Exercise details -> Here are the records. Write out exactly the lines between the one holding "Answer: magnetic moment 0.05 μB per atom" and the one holding "Answer: magnetic moment 1.66 μB per atom", inclusive.

Information supplied ->

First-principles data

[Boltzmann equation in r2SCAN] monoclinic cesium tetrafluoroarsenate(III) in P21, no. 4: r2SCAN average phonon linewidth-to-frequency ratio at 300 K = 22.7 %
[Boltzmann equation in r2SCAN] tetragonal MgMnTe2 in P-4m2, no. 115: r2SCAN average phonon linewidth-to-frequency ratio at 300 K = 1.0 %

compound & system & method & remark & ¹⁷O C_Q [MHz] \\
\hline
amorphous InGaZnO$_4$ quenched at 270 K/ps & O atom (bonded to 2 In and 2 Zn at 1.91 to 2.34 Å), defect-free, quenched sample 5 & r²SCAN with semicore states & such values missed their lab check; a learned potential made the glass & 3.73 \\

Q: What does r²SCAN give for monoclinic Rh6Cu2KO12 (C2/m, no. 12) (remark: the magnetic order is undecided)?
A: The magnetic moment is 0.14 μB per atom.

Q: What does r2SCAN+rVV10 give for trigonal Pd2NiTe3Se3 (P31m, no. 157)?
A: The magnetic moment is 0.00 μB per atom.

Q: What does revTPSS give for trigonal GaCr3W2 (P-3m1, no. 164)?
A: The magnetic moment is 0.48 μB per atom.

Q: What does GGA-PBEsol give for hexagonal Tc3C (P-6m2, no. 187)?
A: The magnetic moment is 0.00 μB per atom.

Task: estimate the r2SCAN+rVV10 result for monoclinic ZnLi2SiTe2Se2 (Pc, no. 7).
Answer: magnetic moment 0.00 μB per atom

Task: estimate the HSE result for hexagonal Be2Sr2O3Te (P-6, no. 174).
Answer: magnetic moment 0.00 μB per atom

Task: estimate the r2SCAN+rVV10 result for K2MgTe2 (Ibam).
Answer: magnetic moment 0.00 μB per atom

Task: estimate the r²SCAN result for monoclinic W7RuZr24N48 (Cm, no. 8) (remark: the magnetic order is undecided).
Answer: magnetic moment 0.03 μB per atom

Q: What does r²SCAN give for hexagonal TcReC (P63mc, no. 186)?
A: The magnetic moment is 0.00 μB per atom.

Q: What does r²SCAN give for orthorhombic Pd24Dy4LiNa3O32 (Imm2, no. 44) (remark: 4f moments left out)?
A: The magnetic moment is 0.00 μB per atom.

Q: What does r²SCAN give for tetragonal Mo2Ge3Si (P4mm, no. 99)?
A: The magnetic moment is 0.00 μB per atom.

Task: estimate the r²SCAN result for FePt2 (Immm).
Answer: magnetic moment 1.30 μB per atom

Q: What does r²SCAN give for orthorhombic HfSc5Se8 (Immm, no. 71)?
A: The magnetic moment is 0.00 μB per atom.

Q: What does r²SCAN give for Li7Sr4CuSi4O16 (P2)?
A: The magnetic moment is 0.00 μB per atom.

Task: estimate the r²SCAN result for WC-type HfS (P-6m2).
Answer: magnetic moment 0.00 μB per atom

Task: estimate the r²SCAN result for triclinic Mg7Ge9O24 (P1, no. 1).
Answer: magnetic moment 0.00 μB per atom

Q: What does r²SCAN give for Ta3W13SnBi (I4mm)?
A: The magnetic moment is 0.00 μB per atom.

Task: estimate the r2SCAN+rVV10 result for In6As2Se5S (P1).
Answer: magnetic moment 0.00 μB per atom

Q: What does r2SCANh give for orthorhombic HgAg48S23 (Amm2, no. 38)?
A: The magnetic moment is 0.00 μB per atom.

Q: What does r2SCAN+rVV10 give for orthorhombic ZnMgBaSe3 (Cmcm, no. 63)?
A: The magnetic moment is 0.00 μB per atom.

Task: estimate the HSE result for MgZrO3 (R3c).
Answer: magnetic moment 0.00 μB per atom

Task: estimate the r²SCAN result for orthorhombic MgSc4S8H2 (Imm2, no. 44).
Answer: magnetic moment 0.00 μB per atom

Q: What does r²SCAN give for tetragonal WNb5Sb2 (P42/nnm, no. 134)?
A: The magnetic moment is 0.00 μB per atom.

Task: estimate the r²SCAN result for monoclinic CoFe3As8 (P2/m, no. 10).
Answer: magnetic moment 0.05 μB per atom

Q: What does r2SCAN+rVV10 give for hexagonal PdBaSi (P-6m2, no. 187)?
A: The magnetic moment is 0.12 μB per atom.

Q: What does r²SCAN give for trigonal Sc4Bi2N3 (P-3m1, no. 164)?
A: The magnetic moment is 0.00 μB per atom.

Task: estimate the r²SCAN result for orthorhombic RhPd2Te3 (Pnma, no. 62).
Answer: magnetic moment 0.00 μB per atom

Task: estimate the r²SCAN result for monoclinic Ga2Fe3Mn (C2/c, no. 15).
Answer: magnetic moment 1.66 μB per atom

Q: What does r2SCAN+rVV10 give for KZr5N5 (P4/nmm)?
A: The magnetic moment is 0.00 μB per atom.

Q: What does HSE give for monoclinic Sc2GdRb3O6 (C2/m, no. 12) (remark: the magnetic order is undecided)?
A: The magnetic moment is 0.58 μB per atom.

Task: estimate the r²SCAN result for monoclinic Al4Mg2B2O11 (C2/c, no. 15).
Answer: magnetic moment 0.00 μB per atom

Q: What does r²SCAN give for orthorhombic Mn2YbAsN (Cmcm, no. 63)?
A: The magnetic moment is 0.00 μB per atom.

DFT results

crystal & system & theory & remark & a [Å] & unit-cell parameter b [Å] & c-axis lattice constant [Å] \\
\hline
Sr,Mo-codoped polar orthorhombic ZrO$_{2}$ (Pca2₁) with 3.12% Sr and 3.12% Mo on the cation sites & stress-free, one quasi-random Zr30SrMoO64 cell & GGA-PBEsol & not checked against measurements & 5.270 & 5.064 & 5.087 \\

Solution for this problem ->
Answer: magnetic moment 0.05 μB per atom

Q: What does r2SCAN+rVV10 give for hexagonal PdBaSi (P-6m2, no. 187)?
A: The magnetic moment is 0.12 μB per atom.

Q: What does r²SCAN give for trigonal Sc4Bi2N3 (P-3m1, no. 164)?
A: The magnetic moment is 0.00 μB per atom.

Task: estimate the r²SCAN result for orthorhombic RhPd2Te3 (Pnma, no. 62).
Answer: magnetic moment 0.00 μB per atom

Task: estimate the r²SCAN result for monoclinic Ga2Fe3Mn (C2/c, no. 15).
Answer: magnetic moment 1.66 μB per atom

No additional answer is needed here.